** EXERCISE DESCRIPTION **
Find the line with "interstitial-type H defect" in the entries below. Repeat it, every following line, and the line with "(U_eff): -0.29 eV", exactly and with nothing added.

(Stored data)

BEGIN

Computed values

oxygen vacancy near the a-HfO$_{2}$/a-Al$_{2}$O$_{3}$ interface, at a depth of 5.2 Å in amorphous HfO$_{2}$ from interface 2, 4-fold coordinated by Hf | DFT (r2SCAN) (remark: one site in one model; the same calculation in HSE06 missed its lab check) | effective correlation energy U_eff at charge state 0: 1.02 eV
an O vacancy near the interface of SiO2 on the polar faces of 4H-SiC, 2.6 Å into the amorphous SiO2 from interface 1, the Si face, (0001), of 4H-SiC against SiO2, at a site bonded to 2 Si | hybrid DFT (HSE06) (remark: one site in one model; the carrier is trapped on other atoms nearby; not converged with the cell's size; this method missed its lab check) | effective correlation energy U_eff at charge state +1: -1.00 eV
an O vacancy near the interface of monoclinic HfO2(001) on amorphous SiO2, 4.6 Å into the amorphous SiO2 from interface 2, at a site bonded to 2 Si | hybrid DFT (HSE06) (remark: one site in one model; not converged with the cell's size; this method missed its lab check) | effective correlation energy U_eff at charge state +1: -1.08 eV
O_i defect in amorphous In-Ga oxide, cation ratio In:Ga = 1:1, at a site where it rests at charge 0 as a peroxide ion, with O bonded to In at 2.24 Å, In at 2.39 Å, In at 2.63 Å, and O bonded to In at 2.13 Å, In at 2.17 Å, Ga at 2.34 Å | hybrid DFT (HSE06) (remark: a learned potential made the glass; not checked against measurements, and a related check on crystals missed; a single hole may be bound too weakly; one site in one model; a lower form of another sort isn't counted) | effective two-electron correlation energy (U_eff): -0.93 eV
single N-for-O substitution in an amorphous oxide with cation composition In:Ga:Zn = 5:1:6, in place of an O atom that had three In nearest neighbors at 2.14, 2.20 and 2.21 Å | DD-PBE0 (remark: a learned potential made the glass; not checked against measurements, and a related check on crystals missed; a single hole may be bound too weakly; one site in one model) | effective two-electron correlation energy (U_eff): -0.60 eV
Si dangling bond (backed by two Si and one O) near the interface of SiO2 on Si(001) (model 3), 0.8 Å deep in Si, measured from interface 2 | HISS (remark: one site in one model; the same calculation in HSE06 failed its lab check) | effective correlation energy U_eff at charge state 0: 1.04 eV
molecular O$_{2}$ interstitial defect in amorphous InZnO (In/Zn = 1/5), at a site beside a void where it rests at charge 0 as a triplet O2 molecule, with O bonded to In at 2.62 Å, and O bonded to Zn at 2.44 Å | DFT (r2SCAN) (remark: a learned potential made the glass; not checked against measurements, and a related check on crystals missed; one site in one model; includes a lasting rearrangement of the glass) | effective two-electron correlation energy (U_eff): 0.85 eV
oxygen interstitial defect in amorphous In-Ga-Zn oxide of metal composition In:Ga:Zn = 2:3:1, at a site where it rests at charge 0 as a peroxide ion, with O bonded to Ga at 1.93 Å, In at 2.18 Å, In at 2.41 Å, and O bonded to Ga at 2.04 Å, Ga at 2.25 Å | DFT (r2SCAN) (remark: a learned potential made the glass; not checked against measurements, and a related check on crystals missed; a single hole may be bound too weakly; one site in one model) | effective two-electron correlation energy (U_eff): -0.19 eV
oxygen interstitial defect in amorphous In-Ga-Zn oxide of metal composition In:Ga:Zn = 1:1:2, site geometry at q = 0: peroxide, O(1)–Ga 1.97, 2.05 Å, O(2)–Ga 1.92 Å, O(2)–Zn 1.95 Å | HISS (remark: a learned potential made the glass; not checked against measurements, and a related check on crystals missed; a single hole may be bound too weakly; one site in one model; includes a lasting rearrangement of the glass) | effective two-electron correlation energy (U_eff): -0.99 eV
N on O's site in amorphous InGaZnO4, at an O site originally bonded to Zn at 1.96 Å, In at 2.03 Å, In at 2.08 Å | HSE06 (relaxed in HSE06) (remark: a learned potential made the glass; not checked against measurements, and a related check on crystals missed; one site in one model) | effective two-electron correlation energy (U_eff): 1.25 eV
single N-for-O substitution in an amorphous oxide with cation composition In:Ga:Zn = 3:1:2, O site originally coordinated by two Zn at 1.93 and 1.94 Å and one In at 2.05 Å | hybrid DFT (HSE06) (remark: a learned potential made the glass; not checked against measurements, and a related check on crystals missed; a single hole may be bound too weakly; one site in one model) | effective two-electron correlation energy (U_eff): 0.54 eV
interstitial O in amorphous In-Ga-Zn oxide (In:Ga:Zn = 2:1:1), at a site where it rests at charge 0 as a peroxide ion, with O bonded to Ga at 1.87 Å, In at 2.22 Å, and O bonded to Zn at 2.12 Å, In at 2.13 Å, In at 2.50 Å | HSE06 (relaxed in HSE06) (remark: a learned potential made the glass; not checked against measurements, and a related check on crystals missed; one site in one model; includes a lasting rearrangement of the glass) | effective two-electron correlation energy (U_eff): -0.63 eV
N-for-O substitution in amorphous In-Zn oxide with 1 In to every 3 Zn, at an O site with original bond lengths of 1.95, 1.98 and 2.01 Å (Zn–O) and 2.22 Å (In–O) | DD-PBE0 (remark: a learned potential made the glass; not checked against measurements, and a related check on crystals missed; a single hole may be bound too weakly; one site in one model) | effective two-electron correlation energy (U_eff): -0.18 eV
oxygen vacancy near the a-HfO$_{2}$/a-In$_{3}$GaZn$_{2}$O$_{8}$ interface, z = 6.6 Å into a-In$_{3}$GaZn$_{2}$O$_{8}$ (z = 0 at interface 2), bonding neighbors: 1 Ga, 1 In, 1 Zn | DFT (r2SCAN) (remark: one site in one model; the defect moves or rebonds away from this site; a nearby site is lower; a lower state of another sort isn't counted; not converged with the cell's size; a lower structure may be missing; the same calculation in HSE06 missed its lab check) | effective correlation energy U_eff at charge state +1: -0.72 eV
interstitial O in amorphous In-Zn oxide (In:Zn = 2:1), at a site where it rests at charge 0 as a peroxide ion, with O bonded to In at 2.11 Å, In at 2.23 Å, and O bonded to Zn at 1.97 Å, In at 2.20 Å | hybrid DFT (HSE06) (remark: a learned potential made the glass; not checked against measurements, and a related check on crystals missed; a single hole may be bound too weakly; one site in one model) | effective two-electron correlation energy (U_eff): -0.76 eV
N-for-O substitution in amorphous In-Ga oxide with 1 In to every 2 Ga, O site originally coordinated by two Ga at 1.84 and 1.88 Å and one In at 2.17 Å | HISS (remark: a learned potential made the glass; not checked against measurements, and a related check on crystals missed; a single hole may be bound too weakly; one site in one model; includes a lasting rearrangement of the glass) | effective two-electron correlation energy (U_eff): -0.08 eV
interstitial-type H defect near the interface of an orthorhombic Hf$_{0.5}$Zr$_{0.5}$O$_{2}$(100) layer on non-crystalline SiO$_{2}$, 4.1 Å into the orthorhombic Hf0.5Zr0.5O2 from interface 2, bonded to 1 O at charge +1, bonded to 1 Hf + 2 Zr at charge -1 | DFT (r2SCAN) (remark: one site in one model; the H stays a proton, with its electrons on the stack's own atoms; its depth differs with its charge; the same calculation in HSE06 missed its lab check) | effective correlation energy U_eff at charge state 0: -3.19 eV
interstitial H at the interfaces of Si$_{3}$N$_{4}$ on both polar surfaces of GaN, a-Si$_{3}$N$_{4}$ on N-face GaN(000-1), interface 2, 0.9 Å into the Si$_{3}$N$_{4}$, q = +1: bonded to 1 N, q = -1: bonded to 1 Si | hybrid DFT (HSE06) (remark: one site in one model; this method missed its lab check) | effective correlation energy U_eff at charge state 0: -3.68 eV
single N-for-O substitution in an amorphous oxide with cation composition In:Ga:Zn = 2:1:2, O site, original bond lengths Ga–O 1.94 Å, Zn–O 1.98 and 1.99 Å, In–O 2.22 Å | HISS (remark: a learned potential made the glass; not checked against measurements, and a related check on crystals missed; a single hole may be bound too weakly; one site in one model; includes a lasting rearrangement of the glass) | effective two-electron correlation energy (U_eff): -0.29 eV
single N-for-O substitution in an amorphous oxide with cation composition In:Ga:Zn = 1:3:2, oxygen position formerly bound to one gallium (1.87 Å) and two indium atoms (2.07, 2.07 Å) | DD-PBE0 (remark: a learned potential made the glass; not checked against measurements, and a related check on crystals missed; a single hole may be bound too weakly; one site in one model) | effective two-electron correlation energy (U_eff): 1.49 eV
O vacancy in the interfacial region of orthorhombic Hf$_{0.5}$Zr$_{0.5}$O$_{2}$(100) on amorphous Al$_{2}$O$_{3}$, z = 0.0 Å into a-Al$_{2}$O$_{3}$ (z = 0 at interface 1), bonding neighbors: 2 Al, 1 Hf, 1 Zr | DFT (r2SCAN) (remark: one site in one model; a lower electronic state wasn't relaxed; the same calculation in HSE06 missed its lab check) | effective correlation energy U_eff at charge state -1: 0.41 eV
an O vacancy near the interface of GeO2 on Ge(001), 2.5 Å into the amorphous GeO2 from interface 2, at a site bonded to 2 Ge | DFT (r2SCAN) (remark: one site in one model; not converged with the cell's size; the same calculation in HSE06 missed its lab check) | effective correlation energy U_eff at charge state +1: 0.22 eV | effective correlation energy U_eff at charge state 0: 1.76 eV
oxygen interstitial defect in amorphous In-Ga-Zn oxide of metal composition In:Ga:Zn = 1:4:1, at a site where it rests at charge 0 as a peroxide ion, with O bonded to Ga at 1.91 Å, Zn at 1.94 Å, and O bonded to Ga at 1.86 Å, In at 2.26 Å | HSE06 (relaxed in HSE06) (remark: a learned potential made the glass; not checked against measurements, and a related check on crystals missed; one site in one model; includes a lasting rearrangement of the glass) | effective two-electron correlation energy (U_eff): -1.02 eV
single N-for-O substitution in an amorphous oxide with cation composition In:Ga:Zn = 3:1:1, in place of an O atom that had three In nearest neighbors at 2.03, 2.06 and 2.09 Å | DD-PBE0 (remark: a learned potential made the glass; not checked against measurements, and a related check on crystals missed; a single hole may be bound too weakly; one site in one model) | effective two-electron correlation energy (U_eff): -0.14 eV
Calculated properties

two-step thermal ALD of Mo on Mo(110) (first CpMo(CO)2(NO), then CH3CH2OH), doses: 10 Pa for 2 s then 100 Pa for 10 s, with 5 s purges by a mean-field microkinetic model on rev-vdW-DF2 (worse than guessing on published processes) (remark: this model missed its lab check; the model has no sink for the precursor's carbon, so any that stays limits growth; no growth of Mo, with solid C favoured; that may be false, as this functional puts deposition too far uphill) => net Mo deposition per ALD cycle at 100 °C 0.00 atoms/nm², net Mo deposition per ALD cycle at 200 °C 0.00 atoms/nm², net Mo deposition per ALD cycle at 300 °C 0.00 atoms/nm², net Mo deposition per ALD cycle at 400 °C 0.00 atoms/nm²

END

** RESULT OF THIS EXERCISE **
interstitial-type H defect near the interface of an orthorhombic Hf$_{0.5}$Zr$_{0.5}$O$_{2}$(100) layer on non-crystalline SiO$_{2}$, 4.1 Å into the orthorhombic Hf0.5Zr0.5O2 from interface 2, bonded to 1 O at charge +1, bonded to 1 Hf + 2 Zr at charge -1 | DFT (r2SCAN) (remark: one site in one model; the H stays a proton, with its electrons on the stack's own atoms; its depth differs with its charge; the same calculation in HSE06 missed its lab check) | effective correlation energy U_eff at charge state 0: -3.19 eV
interstitial H at the interfaces of Si$_{3}$N$_{4}$ on both polar surfaces of GaN, a-Si$_{3}$N$_{4}$ on N-face GaN(000-1), interface 2, 0.9 Å into the Si$_{3}$N$_{4}$, q = +1: bonded to 1 N, q = -1: bonded to 1 Si | hybrid DFT (HSE06) (remark: one site in one model; this method missed its lab check) | effective correlation energy U_eff at charge state 0: -3.68 eV
single N-for-O substitution in an amorphous oxide with cation composition In:Ga:Zn = 2:1:2, O site, original bond lengths Ga–O 1.94 Å, Zn–O 1.98 and 1.99 Å, In–O 2.22 Å | HISS (remark: a learned potential made the glass; not checked against measurements, and a related check on crystals missed; a single hole may be bound too weakly; one site in one model; includes a lasting rearrangement of the glass) | effective two-electron correlation energy (U_eff): -0.29 eV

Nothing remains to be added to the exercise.